• What the task requires
Read the entries below and pull out each line with the string "within".

• Source data
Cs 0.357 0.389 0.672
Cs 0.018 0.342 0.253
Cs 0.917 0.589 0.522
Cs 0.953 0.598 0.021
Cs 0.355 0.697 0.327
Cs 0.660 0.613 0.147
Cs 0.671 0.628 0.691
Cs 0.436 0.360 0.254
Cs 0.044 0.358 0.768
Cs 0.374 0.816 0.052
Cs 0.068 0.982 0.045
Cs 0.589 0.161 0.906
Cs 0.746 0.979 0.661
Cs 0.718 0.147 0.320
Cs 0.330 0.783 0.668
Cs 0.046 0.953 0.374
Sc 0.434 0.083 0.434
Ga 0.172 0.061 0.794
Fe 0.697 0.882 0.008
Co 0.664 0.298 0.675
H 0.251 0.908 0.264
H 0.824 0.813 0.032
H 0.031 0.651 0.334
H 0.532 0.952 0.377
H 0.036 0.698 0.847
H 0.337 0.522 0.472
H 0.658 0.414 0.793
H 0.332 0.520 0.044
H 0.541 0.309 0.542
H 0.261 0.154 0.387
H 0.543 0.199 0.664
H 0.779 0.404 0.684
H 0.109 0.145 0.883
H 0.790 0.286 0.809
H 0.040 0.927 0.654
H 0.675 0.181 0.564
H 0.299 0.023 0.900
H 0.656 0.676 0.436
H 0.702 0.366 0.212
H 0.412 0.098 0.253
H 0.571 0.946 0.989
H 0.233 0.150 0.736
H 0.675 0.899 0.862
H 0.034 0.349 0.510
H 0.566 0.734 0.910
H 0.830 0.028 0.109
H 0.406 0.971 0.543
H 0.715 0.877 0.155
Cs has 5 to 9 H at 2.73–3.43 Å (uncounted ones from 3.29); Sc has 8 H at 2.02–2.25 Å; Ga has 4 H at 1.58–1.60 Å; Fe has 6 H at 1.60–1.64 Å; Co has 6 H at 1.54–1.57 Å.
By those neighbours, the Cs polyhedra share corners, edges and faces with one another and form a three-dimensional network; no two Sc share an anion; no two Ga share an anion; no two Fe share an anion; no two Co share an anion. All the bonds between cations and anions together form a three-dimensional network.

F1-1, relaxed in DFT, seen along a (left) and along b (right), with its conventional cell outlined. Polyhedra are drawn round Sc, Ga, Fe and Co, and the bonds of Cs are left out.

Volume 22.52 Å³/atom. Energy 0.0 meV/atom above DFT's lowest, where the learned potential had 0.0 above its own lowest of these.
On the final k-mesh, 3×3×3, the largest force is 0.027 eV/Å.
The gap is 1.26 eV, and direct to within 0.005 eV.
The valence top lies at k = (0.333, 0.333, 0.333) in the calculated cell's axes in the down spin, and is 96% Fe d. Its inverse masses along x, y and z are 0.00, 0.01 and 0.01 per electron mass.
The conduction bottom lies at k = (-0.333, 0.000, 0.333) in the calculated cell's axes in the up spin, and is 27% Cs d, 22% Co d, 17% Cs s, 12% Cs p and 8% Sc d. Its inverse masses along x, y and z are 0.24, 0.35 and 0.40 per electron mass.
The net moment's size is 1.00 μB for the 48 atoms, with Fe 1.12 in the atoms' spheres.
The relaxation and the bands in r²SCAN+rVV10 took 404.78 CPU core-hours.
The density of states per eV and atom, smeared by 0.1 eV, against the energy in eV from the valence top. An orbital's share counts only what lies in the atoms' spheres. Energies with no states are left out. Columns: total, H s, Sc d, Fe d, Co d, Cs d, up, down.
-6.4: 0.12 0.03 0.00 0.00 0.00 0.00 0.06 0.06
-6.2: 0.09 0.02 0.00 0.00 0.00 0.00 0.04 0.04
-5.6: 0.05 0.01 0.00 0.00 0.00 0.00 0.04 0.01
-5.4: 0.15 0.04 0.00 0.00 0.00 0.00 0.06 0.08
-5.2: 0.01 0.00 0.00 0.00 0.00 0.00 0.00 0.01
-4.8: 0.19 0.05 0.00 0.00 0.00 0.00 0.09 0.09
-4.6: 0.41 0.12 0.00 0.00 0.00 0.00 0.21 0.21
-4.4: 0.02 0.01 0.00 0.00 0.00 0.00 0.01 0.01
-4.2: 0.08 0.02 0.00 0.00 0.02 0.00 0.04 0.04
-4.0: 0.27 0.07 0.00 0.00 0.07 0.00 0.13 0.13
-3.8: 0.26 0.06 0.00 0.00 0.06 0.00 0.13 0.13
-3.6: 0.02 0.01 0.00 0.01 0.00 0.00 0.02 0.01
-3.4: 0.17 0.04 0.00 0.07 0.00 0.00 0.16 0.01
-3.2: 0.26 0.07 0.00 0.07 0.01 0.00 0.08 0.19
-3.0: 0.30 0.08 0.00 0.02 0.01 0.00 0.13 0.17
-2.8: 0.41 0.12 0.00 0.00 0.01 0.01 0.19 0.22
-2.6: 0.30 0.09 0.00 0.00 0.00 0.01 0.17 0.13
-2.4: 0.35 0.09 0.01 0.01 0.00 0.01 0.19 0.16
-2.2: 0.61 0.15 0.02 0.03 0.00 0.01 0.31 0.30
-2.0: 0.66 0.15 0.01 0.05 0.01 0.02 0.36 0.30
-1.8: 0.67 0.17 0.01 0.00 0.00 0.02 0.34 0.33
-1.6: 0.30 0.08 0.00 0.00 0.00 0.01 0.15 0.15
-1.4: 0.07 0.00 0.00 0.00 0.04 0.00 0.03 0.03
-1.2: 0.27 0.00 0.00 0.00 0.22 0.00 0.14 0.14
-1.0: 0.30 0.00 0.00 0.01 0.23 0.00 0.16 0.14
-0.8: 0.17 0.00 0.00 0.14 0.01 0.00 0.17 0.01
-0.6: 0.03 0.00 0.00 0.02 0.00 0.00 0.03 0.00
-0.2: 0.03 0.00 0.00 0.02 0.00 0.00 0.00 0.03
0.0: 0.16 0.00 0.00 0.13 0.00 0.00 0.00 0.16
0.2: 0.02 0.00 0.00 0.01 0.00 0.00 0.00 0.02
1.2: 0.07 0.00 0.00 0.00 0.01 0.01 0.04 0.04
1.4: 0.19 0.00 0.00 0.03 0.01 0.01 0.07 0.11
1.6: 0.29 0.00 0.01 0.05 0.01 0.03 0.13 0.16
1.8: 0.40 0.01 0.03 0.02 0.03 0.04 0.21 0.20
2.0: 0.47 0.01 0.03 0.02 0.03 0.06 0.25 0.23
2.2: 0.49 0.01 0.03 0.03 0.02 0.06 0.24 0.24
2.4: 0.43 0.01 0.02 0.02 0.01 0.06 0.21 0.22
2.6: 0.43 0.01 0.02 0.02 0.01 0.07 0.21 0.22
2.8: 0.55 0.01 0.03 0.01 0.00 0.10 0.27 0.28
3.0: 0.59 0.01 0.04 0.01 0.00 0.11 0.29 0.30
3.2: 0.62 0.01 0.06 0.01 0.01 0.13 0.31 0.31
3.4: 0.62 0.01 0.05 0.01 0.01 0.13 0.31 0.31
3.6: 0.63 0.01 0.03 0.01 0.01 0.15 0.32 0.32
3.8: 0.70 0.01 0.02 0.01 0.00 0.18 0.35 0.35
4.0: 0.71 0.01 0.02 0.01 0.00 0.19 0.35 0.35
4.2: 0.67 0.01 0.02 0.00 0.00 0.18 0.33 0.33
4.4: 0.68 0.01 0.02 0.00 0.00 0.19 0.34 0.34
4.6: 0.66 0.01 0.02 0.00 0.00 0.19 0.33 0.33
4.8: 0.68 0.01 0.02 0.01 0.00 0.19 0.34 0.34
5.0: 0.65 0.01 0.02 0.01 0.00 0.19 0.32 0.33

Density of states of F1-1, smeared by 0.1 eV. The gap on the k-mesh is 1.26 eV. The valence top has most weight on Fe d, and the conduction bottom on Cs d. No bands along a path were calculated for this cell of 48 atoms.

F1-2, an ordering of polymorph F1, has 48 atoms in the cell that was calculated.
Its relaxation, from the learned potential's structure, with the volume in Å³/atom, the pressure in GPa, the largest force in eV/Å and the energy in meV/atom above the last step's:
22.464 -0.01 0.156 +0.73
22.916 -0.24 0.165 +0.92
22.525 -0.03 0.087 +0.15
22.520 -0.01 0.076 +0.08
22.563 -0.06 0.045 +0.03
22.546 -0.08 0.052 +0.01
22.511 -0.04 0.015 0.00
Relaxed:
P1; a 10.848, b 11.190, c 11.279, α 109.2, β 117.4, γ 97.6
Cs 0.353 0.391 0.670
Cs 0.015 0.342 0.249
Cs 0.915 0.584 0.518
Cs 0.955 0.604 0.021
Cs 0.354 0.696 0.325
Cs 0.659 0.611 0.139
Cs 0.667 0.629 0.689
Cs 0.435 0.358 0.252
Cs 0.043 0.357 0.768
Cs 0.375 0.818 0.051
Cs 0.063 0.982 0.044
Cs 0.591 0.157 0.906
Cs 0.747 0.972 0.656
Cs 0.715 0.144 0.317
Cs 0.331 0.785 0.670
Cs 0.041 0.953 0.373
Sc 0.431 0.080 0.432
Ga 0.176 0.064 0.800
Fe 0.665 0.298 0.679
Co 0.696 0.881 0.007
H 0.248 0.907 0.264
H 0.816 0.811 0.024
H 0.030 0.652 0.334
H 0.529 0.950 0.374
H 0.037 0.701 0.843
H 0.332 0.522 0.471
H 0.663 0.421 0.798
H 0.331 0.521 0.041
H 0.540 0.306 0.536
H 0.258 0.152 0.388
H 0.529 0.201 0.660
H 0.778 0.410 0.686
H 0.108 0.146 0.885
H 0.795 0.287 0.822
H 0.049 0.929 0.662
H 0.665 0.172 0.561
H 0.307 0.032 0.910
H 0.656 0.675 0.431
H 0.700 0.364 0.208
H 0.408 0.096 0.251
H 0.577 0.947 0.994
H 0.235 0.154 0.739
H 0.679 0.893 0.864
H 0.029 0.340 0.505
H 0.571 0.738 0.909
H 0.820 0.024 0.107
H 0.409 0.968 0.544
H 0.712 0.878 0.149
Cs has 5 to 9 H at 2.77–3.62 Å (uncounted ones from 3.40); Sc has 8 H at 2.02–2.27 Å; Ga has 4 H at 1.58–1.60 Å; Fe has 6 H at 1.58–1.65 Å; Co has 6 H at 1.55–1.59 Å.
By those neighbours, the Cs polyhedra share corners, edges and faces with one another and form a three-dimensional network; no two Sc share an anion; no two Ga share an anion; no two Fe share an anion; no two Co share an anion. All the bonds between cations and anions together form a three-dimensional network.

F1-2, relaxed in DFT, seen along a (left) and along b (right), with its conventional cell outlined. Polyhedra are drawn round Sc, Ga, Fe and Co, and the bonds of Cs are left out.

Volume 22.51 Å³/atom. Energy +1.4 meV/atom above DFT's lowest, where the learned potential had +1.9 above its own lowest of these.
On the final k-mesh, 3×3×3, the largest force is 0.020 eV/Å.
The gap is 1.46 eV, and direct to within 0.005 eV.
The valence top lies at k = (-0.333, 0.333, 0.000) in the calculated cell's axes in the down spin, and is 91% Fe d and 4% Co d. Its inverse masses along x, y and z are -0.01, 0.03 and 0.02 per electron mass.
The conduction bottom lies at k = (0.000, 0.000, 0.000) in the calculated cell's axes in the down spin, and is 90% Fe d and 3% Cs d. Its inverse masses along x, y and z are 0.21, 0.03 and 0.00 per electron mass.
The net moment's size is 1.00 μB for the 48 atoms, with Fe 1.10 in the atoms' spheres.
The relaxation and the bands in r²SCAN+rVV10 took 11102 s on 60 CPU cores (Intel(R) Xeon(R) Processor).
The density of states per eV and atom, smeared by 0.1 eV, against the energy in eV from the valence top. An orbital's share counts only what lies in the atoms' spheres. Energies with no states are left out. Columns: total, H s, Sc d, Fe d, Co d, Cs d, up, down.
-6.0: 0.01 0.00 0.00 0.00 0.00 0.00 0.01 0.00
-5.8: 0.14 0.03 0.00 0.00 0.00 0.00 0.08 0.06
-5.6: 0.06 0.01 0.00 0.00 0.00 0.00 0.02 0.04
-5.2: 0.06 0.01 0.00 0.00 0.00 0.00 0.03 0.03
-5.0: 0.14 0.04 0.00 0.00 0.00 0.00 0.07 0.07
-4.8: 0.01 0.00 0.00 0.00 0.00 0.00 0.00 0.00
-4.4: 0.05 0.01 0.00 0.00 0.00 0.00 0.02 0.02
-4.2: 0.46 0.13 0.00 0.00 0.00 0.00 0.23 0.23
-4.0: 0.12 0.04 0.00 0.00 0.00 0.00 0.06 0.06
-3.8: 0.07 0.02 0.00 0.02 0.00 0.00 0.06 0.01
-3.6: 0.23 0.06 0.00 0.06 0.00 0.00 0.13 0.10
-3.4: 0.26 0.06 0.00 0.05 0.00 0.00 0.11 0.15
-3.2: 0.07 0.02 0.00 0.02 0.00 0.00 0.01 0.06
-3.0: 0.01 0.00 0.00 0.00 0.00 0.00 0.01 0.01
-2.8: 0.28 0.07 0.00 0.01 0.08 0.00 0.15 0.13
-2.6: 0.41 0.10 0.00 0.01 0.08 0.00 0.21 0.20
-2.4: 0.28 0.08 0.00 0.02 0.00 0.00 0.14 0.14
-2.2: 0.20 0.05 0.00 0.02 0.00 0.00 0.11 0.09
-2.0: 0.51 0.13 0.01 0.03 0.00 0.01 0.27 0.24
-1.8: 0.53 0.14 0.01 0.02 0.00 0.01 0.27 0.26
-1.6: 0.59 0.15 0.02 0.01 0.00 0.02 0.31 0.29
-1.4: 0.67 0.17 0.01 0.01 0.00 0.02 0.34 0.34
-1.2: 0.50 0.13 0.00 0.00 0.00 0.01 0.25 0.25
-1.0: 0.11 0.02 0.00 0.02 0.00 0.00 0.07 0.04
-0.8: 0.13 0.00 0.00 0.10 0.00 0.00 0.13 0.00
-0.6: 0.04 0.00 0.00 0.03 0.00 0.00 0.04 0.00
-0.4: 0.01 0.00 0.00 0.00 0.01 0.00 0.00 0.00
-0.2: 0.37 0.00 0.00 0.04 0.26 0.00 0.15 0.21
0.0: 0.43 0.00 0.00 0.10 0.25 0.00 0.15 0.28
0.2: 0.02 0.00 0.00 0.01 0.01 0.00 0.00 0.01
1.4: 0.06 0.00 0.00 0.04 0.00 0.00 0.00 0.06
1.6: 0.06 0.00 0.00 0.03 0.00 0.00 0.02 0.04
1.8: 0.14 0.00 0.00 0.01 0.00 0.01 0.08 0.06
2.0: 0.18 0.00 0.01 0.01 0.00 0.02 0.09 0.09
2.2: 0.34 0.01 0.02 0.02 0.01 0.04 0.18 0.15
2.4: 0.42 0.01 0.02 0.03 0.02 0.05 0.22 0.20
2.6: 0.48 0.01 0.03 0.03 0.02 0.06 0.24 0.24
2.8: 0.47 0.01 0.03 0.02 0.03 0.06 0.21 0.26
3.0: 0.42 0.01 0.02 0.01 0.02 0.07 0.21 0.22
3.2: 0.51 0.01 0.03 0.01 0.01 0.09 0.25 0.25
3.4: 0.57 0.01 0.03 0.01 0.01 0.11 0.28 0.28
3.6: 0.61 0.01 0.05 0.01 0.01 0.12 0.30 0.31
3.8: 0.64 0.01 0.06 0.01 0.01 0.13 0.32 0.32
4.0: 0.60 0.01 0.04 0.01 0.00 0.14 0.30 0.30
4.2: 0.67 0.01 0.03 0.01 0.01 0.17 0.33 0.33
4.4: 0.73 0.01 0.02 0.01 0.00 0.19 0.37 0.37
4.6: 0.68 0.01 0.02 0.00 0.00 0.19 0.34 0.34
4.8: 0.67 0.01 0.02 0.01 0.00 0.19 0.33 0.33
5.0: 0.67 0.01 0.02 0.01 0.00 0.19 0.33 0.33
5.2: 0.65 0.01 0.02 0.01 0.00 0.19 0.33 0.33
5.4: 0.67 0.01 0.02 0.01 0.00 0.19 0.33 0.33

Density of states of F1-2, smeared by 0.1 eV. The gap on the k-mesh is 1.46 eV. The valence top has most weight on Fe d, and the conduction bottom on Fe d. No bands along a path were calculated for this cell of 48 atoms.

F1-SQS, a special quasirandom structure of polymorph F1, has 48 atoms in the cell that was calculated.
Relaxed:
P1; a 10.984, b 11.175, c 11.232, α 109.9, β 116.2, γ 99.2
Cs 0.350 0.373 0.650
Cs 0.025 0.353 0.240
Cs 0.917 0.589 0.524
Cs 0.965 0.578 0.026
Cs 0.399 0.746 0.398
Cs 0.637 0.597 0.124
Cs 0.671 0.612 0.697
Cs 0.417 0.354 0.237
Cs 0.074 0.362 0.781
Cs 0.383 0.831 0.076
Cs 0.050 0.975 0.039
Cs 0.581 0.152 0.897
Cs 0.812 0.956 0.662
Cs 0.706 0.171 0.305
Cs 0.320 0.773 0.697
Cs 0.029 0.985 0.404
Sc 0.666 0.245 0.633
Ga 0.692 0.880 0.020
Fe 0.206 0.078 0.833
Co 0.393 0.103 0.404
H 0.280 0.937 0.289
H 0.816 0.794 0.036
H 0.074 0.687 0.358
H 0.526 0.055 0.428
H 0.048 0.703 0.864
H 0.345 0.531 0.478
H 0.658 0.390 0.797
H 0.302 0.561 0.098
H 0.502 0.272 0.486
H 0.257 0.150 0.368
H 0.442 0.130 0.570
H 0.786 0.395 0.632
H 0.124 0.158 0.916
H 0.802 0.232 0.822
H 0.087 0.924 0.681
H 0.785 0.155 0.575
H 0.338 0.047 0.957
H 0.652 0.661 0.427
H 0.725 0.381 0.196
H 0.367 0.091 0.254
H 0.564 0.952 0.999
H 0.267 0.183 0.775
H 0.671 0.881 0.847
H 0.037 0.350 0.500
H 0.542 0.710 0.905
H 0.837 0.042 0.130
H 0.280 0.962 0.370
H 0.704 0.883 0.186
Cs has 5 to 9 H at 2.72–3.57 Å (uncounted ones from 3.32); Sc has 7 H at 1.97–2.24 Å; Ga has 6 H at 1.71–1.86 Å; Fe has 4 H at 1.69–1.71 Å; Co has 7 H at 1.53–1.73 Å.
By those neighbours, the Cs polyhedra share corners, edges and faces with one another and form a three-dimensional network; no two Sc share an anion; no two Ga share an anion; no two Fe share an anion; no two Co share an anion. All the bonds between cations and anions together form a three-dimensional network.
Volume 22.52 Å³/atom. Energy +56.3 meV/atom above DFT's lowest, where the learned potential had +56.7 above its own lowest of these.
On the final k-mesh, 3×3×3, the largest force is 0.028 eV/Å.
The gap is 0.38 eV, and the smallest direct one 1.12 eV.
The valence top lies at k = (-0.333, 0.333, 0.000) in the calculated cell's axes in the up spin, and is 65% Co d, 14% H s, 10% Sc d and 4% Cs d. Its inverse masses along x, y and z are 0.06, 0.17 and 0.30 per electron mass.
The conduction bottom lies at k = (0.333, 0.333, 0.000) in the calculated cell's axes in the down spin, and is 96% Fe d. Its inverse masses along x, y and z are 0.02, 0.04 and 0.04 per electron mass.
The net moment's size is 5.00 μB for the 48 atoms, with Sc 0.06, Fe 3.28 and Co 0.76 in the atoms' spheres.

• Exercise solution
The gap is 1.26 eV, and direct to within 0.005 eV.
The gap is 1.46 eV, and direct to within 0.005 eV.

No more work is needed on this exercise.